Scan the records for the line containing "- beta-SiC, -3%". From there through the last line, write out each line exactly.

-=-=-=-=-

- antifluorite K$_2$Te: PBEsol lowest optical phonon at the zone centre (negative if imaginary) 106.5 cm⁻¹
- Ta$_2$Si (I4/mcm): MACE-MPA-0 (machine-learned potential) energy of formation -0.57 eV per atom [observed: formation enthalpy -30 kcal/mol (298 K)]
- sphalerite ZnTe, +1.6% biaxial strain in the (001) plane: r2SCAN energy relative to the unstrained cell 3.005 meV/atom, mean in-plane stress, positive in tension 1.006 GPa
- L12 ScAl3 (Pm-3m), at 2.5 GPa: PET-MAD-S 1.6 (machine-learned potential) volume 16.7 Å³ per atom
- rocksalt PbS: PBEsol shear modulus (Hill average) 32.08 GPa, Young's modulus (Hill average) 81.54 GPa, elastic constant C11 144.6 GPa, elastic constant C12 16.74 GPa, elastic constant C44 19.44 GPa, highest zone-centre vibration of the computed cell 121.2 cm⁻¹ [observed: shear modulus 31.9 GPa (galena, 298 K, isotropic average), Young's modulus 70.2 GPa (300 K, from measured sound speeds, ultrasonic pulse-echo), C11 127 GPa (galena, single crystal, 298 K), C12 29.8 GPa (300 K), C44 24.8 GPa (300 K)]
- NbVMo (I4mm): PBE density of states within about 0.2 eV of the Fermi level 1.036 states/eV per atom, mean Fermi velocity 4.285 10⁵ m/s
- cuprite Cu$_2$O, +0.5% biaxial strain in the (001) plane: LDA energy relative to the unstrained cell 0.075 meV/atom, mean in-plane stress, positive in tension 0.215 GPa
- beta-SiC, -3% uniaxial strain along [001]: PBEsol (remark: doubtful: the result may have an error that comes from the set-up or the analysis) mean electron mass 0.30 electron masses [observed: unstrained SiC (3C, F-43m): electron mass 0.32 m_e (conductivity)]
- B2 ZrRu (Pm-3m), +3% biaxial strain in the (001) plane, other dimensions held: WC (remark: doubtful) mean Fermi velocity 5.469 10⁵ m/s
- NbCo$_2$Al (P4/mmm), on the lattice of NbRu2Al: PBEsol Drude plasma energy (along c) 3.419 eV, resistivity times mean free path, ρλ (mean over directions) 17.65 10⁻¹⁶ Ω m², resistivity times mean free path, ρλ (in the basal plane) 16.05 10⁻¹⁶ Ω m², resistivity times mean free path, ρλ (along c) 22.05 10⁻¹⁶ Ω m²
- TiMoC (I4$_1$md): PBEsol energy of formation -0.45 eV per atom
- Ti3CN (R3m): PBE (remark: doubtful: it includes the strain energy of another functional's geometry) energy of formation -1.13 eV per atom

-=-=-=-=-

- [THE ANSWER]
- beta-SiC, -3% uniaxial strain along [001]: PBEsol (remark: doubtful: the result may have an error that comes from the set-up or the analysis) mean electron mass 0.30 electron masses [observed: unstrained SiC (3C, F-43m): electron mass 0.32 m_e (conductivity)]
- B2 ZrRu (Pm-3m), +3% biaxial strain in the (001) plane, other dimensions held: WC (remark: doubtful) mean Fermi velocity 5.469 10⁵ m/s
- NbCo$_2$Al (P4/mmm), on the lattice of NbRu2Al: PBEsol Drude plasma energy (along c) 3.419 eV, resistivity times mean free path, ρλ (mean over directions) 17.65 10⁻¹⁶ Ω m², resistivity times mean free path, ρλ (in the basal plane) 16.05 10⁻¹⁶ Ω m², resistivity times mean free path, ρλ (along c) 22.05 10⁻¹⁶ Ω m²
- TiMoC (I4$_1$md): PBEsol energy of formation -0.45 eV per atom
- Ti3CN (R3m): PBE (remark: doubtful: it includes the strain energy of another functional's geometry) energy of formation -1.13 eV per atom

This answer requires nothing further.